Work to be completed: Below are some records. Reproduce them exactly from their first line through the line with "Ir1 O6 Pb2, P4_2/mnm, -, DFT", inclusive.

(Records from a collection)
== Segment start ==

DFT results

Crystal, Space group, Case, Method, Result, lab value
Co1 Cr1 O4 Sc1, Imma, -, DFT (r2SCAN), bulk modulus 178 GPa, -
C3 Ce2 Ta2, C2/m, -, DFT-PBEsol, energy of formation -0.5 eV per atom, -
Ir1 O6 Pb2, P4_2/mnm, -, DFT (r2SCAN), volume 13 Å³ per atom, -
Ca3 O5 Si1, P4/nmm, -, DFT (r2SCAN), energy of formation -3.3 eV per atom, "Ca3 O5 Si1 (phase not stated): formation enthalpy = -2929.2 kJ/mol (single crystal, 298 K)"
Hf1 Lu3 O12 V4, P2_1/m, species: O2, DFT (r2SCAN), energy to give off O2 8.57 eV per molecule; mass that the first step gives off as O2 1.5 %, -
Cu1 Ge1 Li1 Mg1 S4, I-4, -, "the study of doping limits (r2SCAN, against HSE06's band edges)", p-type doping limit above the valence-band top 0.74 eV; n-type doping limit below the conduction-band bottom 1.23 eV; lower doping limit 0.74 eV, -
As1 La3 Te3, R3c, -, hybrid DFT (HSE06), calculated band gap 1.3 eV, -
Sb1 Sc3 Te2, Immm, -, r2SCAN+rVV10, density 5.62 g/cm³; energy above competing phases 42 meV/atom; cohesive energy 4.68 eV/atom; states at Fermi level 0.62 per eV per atom, -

== Segment end ==

Solution:
DFT results

Crystal, Space group, Case, Method, Result, lab value
Co1 Cr1 O4 Sc1, Imma, -, DFT (r2SCAN), bulk modulus 178 GPa, -
C3 Ce2 Ta2, C2/m, -, DFT-PBEsol, energy of formation -0.5 eV per atom, -
Ir1 O6 Pb2, P4_2/mnm, -, DFT (r2SCAN), volume 13 Å³ per atom, -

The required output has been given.